Return the lines exactly as they stand, from the first of the material through the line containing "RhCl2* → RhCl*".
──────────
First-principles data

Crystal, System, Theory, Remark, Result
reaction Ru(acac)2(CO)* → Ru(acac)(CO)* + acac* on Al-terminated RuAl(100), acac: acetylacetonate, optB88-vdW//rev-vdW-DF2, the same calculation in rev-vdW-DF2 missed its lab check; no saddle was found on the path, ΔE_max of the proposed path vs. adsorbed reactant 0.40 eV
RhCl2* → RhCl* + Cl* on Rh(111) precovered with 9.9 O/nm², 1.01 nm² cell, optB88-vdW//rev-vdW-DF2, "the same calculation in rev-vdW-DF2 missed its lab check on clean surfaces' barriers; the layer rearranges into a higher form than its reference, and a lower one may exist; the barrier may be too high, as the path starts above the reactants' lowest state; the search may have missed a lower arrangement of the layer; no saddle, and the path may rise further", ΔE_max of the proposed path vs. adsorbed reactant 0.55 eV; height of the proposed path's energy maximum above the individually adsorbed products 0.06 eV
reaction Al(CH3CH(CH2)CH3)2(CH2CHCH2)* → Al(CH3CH(CH2)CH3)2* + CH2CHCH2* on Al/Rh-terminated RhAl(110), -, optB88-vdW//rev-vdW-DF2, "the same calculation in rev-vdW-DF2 missed its lab check; a bond is so stretched that an adsorbate may be little more than its pieces; the barrier may be far too high, as the path may not begin at the reactant's lowest pose; the path may not begin at the reactant's pose; no saddle was found on the path", ΔE_max of the proposed path vs. adsorbed reactant 0.41 eV
decomposition of surface-bound MoOCl2 to surface-bound MoOCl and chlorine adatom on Mo(321), -, RPBE//rev-vdW-DF2, "no saddle, as the path falls straight to the products; the top lies below the separated reactants or products", ΔE_max of the proposed path vs. adsorbed reactant -0.09 eV
Br loss from SiBrI3* to give SiI3* and Br* on the Si-terminated (210) facet of TiSi (axis convention b < c < a), -, r2SCAN+rVV10//rev-vdW-DF2, the same calculation in rev-vdW-DF2 missed its lab check; an adsorbate has partly split; it probably has a faster way to split; no saddle was found on the path, ΔE_max of the proposed path vs. adsorbed reactant 0.21 eV
rearrangement of Hf(NH)Cl* into Hf(HCl)N* on the Hf/N termination of HfN(100), -, optB88-vdW//rev-vdW-DF2, "the same calculation in rev-vdW-DF2 missed its lab check; the program warned about an electronic state; probably too high; no saddle, and the path may rise further; a reactant or product has no intact minimum", ΔE_max of the proposed path vs. adsorbed reactant 3.29 eV
H–I bond scission of HI* to H* + I* over Co(0001), -, optB88-vdW//rev-vdW-DF2, the same calculation in rev-vdW-DF2 missed its lab check; no saddle was found on the path, "ΔE_max of the proposed path vs. adsorbed reactant 0.01 eV; barrier along the proposed path, relative to the gas-phase reactant -0.56 eV"
the reaction AlHBr* → AlBr* + H* on Al-terminated γ-TiAl(110), -, rev-vdW-DF2, this method missed its lab check; no saddle was found on the path, ΔE_max of the proposed path vs. adsorbed reactant 0.06 eV
iodine transfer from adsorbed SiI2N(C(CH3)(NCH3))(CH3) to the Si-terminated (111) face of NiSi2 (forming SiIN(C(CH3)(NCH3))(CH3)* + I*), -, rev-vdW-DF2, this method missed its lab check; no saddle was found on the path, ΔE_max of the proposed path vs. adsorbed reactant 0.00 eV
Cl–H bond scission of HCl* to Cl* + H* over Ru(0001), -, RPBE//rev-vdW-DF2, "no saddle was found on the path; the reactant is unbound in this method, so this means little; the top lies below the separated reactants or products", ΔE_max of the proposed path vs. adsorbed reactant -0.08 eV
the reaction SiFI2* → SiFI* + I* on Si-terminated MnP-type RhSi(011) (axes b < a < c), -, optB88-vdW//rev-vdW-DF2, the same calculation in rev-vdW-DF2 missed its lab check; no saddle was found on the path, ΔE_max of the proposed path vs. adsorbed reactant 0.00 eV
the reaction Ta(CH3)* → Ta* + CH3* on Si-terminated TaSi2(10-12), -, r2SCAN+rVV10//rev-vdW-DF2, "the same calculation in rev-vdW-DF2 missed its lab check; an earlier saddle may be higher; no saddle, and the path may rise further", ΔE_max of the proposed path vs. adsorbed reactant 0.52 eV
surface decomposition of TiBr4* to TiBr3* + Br* on the Al termination of Al3Ti(110), -, optB88-vdW//rev-vdW-DF2, the same calculation in rev-vdW-DF2 missed its lab check; the program warned about an electronic state; no saddle was found on the path, ΔE_max of the proposed path vs. adsorbed reactant 0.27 eV
the reaction SiCl2OH* → SiCl2* + OH* on Si-terminated tetragonal WSi2(112), -, RPBE//rev-vdW-DF2, "no saddle, as the path falls straight to the products; the top lies below the separated reactants or products", ΔE_max of the proposed path vs. adsorbed reactant -0.04 eV
the reaction Nb(CH3O)4* → Nb(CH3O)3* + CH3O* on Si-terminated NbSi2(10-12), -, optB88-vdW//rev-vdW-DF2, the same calculation in rev-vdW-DF2 missed its lab check; no saddle was found on the path, ΔE_max of the proposed path vs. adsorbed reactant 0.02 eV
"Ni(PF3)4(ads) → Ni(PF3)3(ads) + PF3(ads) on δ-Ni2Si(100) with Ni termination, axes b < a < c", -, RPBE//rev-vdW-DF2, "the barrier may be too low, as DFT didn't follow the whole path; no saddle, as the path falls straight to the products; a reactant or product has no intact minimum; the reactant is unbound in this method, so this means little", ΔE_max of the proposed path vs. adsorbed reactant 0.58 eV
reaction of adsorbed Mo(NH)Cl3 to form adsorbed Mo(HCl)NCl2 at the molybdenum/nitrogen-terminated (001) face of beta-phase Mo2N, -, rev-vdW-DF2, this method missed its lab check; the program warned about an electronic state; no saddle was found on the path, ΔE_max of the proposed path vs. adsorbed reactant 2.19 eV
scission of Si3H8* into SiH3SiH2SiH2* and H* on the (011) face of IrSi terminated by Si (axes b < a < c), -, r2SCAN+rVV10//rev-vdW-DF2, the same calculation in rev-vdW-DF2 missed its lab check; it probably has a faster way to split; no saddle was found on the path; the top lies below the separated reactants or products, "ΔE_max of the proposed path vs. adsorbed reactant -0.04 eV; barrier along the proposed path, relative to the gas-phase reactant -0.74 eV"
reaction Co(CO)4* → Co(CO)3* + CO* on Si-terminated CoSi2(111) precovered with 3.6 CO per nm², 1.12 nm² cell, rev-vdW-DF2, "this method missed its lab check on clean surfaces' barriers; the barrier may be far too high, as the top wasn't joined to the reactant; no saddle, as the path falls straight to the products", "ΔE_max of the proposed path vs. adsorbed reactant 0.27 eV; barrier along the proposed path, relative to the gas-phase reactant -1.47 eV"
reaction Ta(N(CH3)2)3(NH)* → Ta(N(CH3)2)2(NH)* + N(CH3)2* on N-terminated ε-TaN(10-11), -, r2SCAN+rVV10//rev-vdW-DF2, the same calculation in rev-vdW-DF2 missed its lab check; no saddle was found on the path, ΔE_max of the proposed path vs. adsorbed reactant 0.45 eV
SiF2CH3* → SiFCH3* + F* on the Si-terminated (10-11) surface of hexagonal MoSi2, -, RPBE//rev-vdW-DF2, no saddle was found on the path, ΔE_max of the proposed path vs. adsorbed reactant 0.20 eV
SiBrCl3* → SiCl3* + Br* on the Si/Ti-terminated C54-TiSi2(131) surface (lattice parameters a < b < c), -, RPBE//rev-vdW-DF2, "no saddle was found on the path; the reactant is unbound in this method, so this means little; the top lies below the separated reactants or products", ΔE_max of the proposed path vs. adsorbed reactant -0.01 eV
elementary step CHCHCCCH* → CHCHC* + CHC* on NiSi(111) with mixed Ni/Si termination, -, rev-vdW-DF2, this method missed its lab check; no saddle was found on the path, ΔE_max of the proposed path vs. adsorbed reactant 1.77 eV
Al(CH3CH(CH2)CH3)I* → Al(CH3CH(CH2)CH3)* + I* on Al-terminated Al3Ta(110), -, rev-vdW-DF2, this method missed its lab check; no saddle was found on the path, ΔE_max of the proposed path vs. adsorbed reactant 0.34 eV
the reaction AlH3Cl* → AlH3* + Cl* on Al/Ni-terminated NiAl(110), -, rev-vdW-DF2, this method missed its lab check; no saddle was found on the path; the top lies below the separated reactants or products, ΔE_max of the proposed path vs. adsorbed reactant 0.51 eV
decomposition of surface-bound AlH3Cl to surface-bound AlH2Cl and hydrogen adatom on Ir(111), -, RPBE//rev-vdW-DF2, a bond is so stretched that an adsorbate may be little more than its pieces; no saddle was found on the path, ΔE_max of the proposed path vs. adsorbed reactant 0.17 eV
reaction CuCl* → Cu* + Cl* on Al-terminated θ-CuAl2(001) precovered with 4.1 CH3 per nm², 1.46 nm² cell, rev-vdW-DF2, "this method missed its lab check on clean surfaces' barriers; the surface itself rearranges; an adsorbed state may be short-lived; it may split as it lands; no saddle, as the path falls straight to the products", ΔE_max of the proposed path vs. adsorbed reactant 0.04 eV
Al(CH3)3* dissociation to Al(CH3)2* and CH3* on Al–Co-terminated CoAl(110) with an adlayer of 14.3 Al atoms nm⁻², 0.91 nm² cell, rev-vdW-DF2, "this method missed its lab check on clean surfaces' barriers; an adsorbed state may be short-lived; it may split as it lands; no saddle, as the path falls straight to the products; DFT didn't follow the whole path; the top lies below the separated reactants or products", ΔE_max of the proposed path vs. adsorbed reactant -0.06 eV
the reaction SiH3OH* → SiH2OH* + H* on Si-terminated Mo3Si(110), -, RPBE//rev-vdW-DF2, no saddle was found on the path; the top lies below the separated reactants or products, "ΔE_max of the proposed path vs. adsorbed reactant 0.20 eV; barrier along the proposed path, relative to the gas-phase reactant -0.76 eV"
the reaction Co(CH3N(CH2)CH2CH2N(CH3)CH3)Cl2* → CoCl2* + CH3N(CH2)CH2CH2N(CH3)CH3* on Co/Si-terminated CoSi(100), -, r2SCAN+rVV10//rev-vdW-DF2, "the same calculation in rev-vdW-DF2 missed its lab check; the energy of spin polarization is rev-vdW-DF2's; no saddle, as the path falls straight to the products; the slab's lower magnetic state isn't used", ΔE_max of the proposed path vs. adsorbed reactant 0.11 eV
──────────
* _SOLUTION TO THE PROBLEM_
First-principles data

Crystal, System, Theory, Remark, Result
reaction Ru(acac)2(CO)* → Ru(acac)(CO)* + acac* on Al-terminated RuAl(100), acac: acetylacetonate, optB88-vdW//rev-vdW-DF2, the same calculation in rev-vdW-DF2 missed its lab check; no saddle was found on the path, ΔE_max of the proposed path vs. adsorbed reactant 0.40 eV
RhCl2* → RhCl* + Cl* on Rh(111) precovered with 9.9 O/nm², 1.01 nm² cell, optB88-vdW//rev-vdW-DF2, "the same calculation in rev-vdW-DF2 missed its lab check on clean surfaces' barriers; the layer rearranges into a higher form than its reference, and a lower one may exist; the barrier may be too high, as the path starts above the reactants' lowest state; the search may have missed a lower arrangement of the layer; no saddle, and the path may rise further", ΔE_max of the proposed path vs. adsorbed reactant 0.55 eV; height of the proposed path's energy maximum above the individually adsorbed products 0.06 eV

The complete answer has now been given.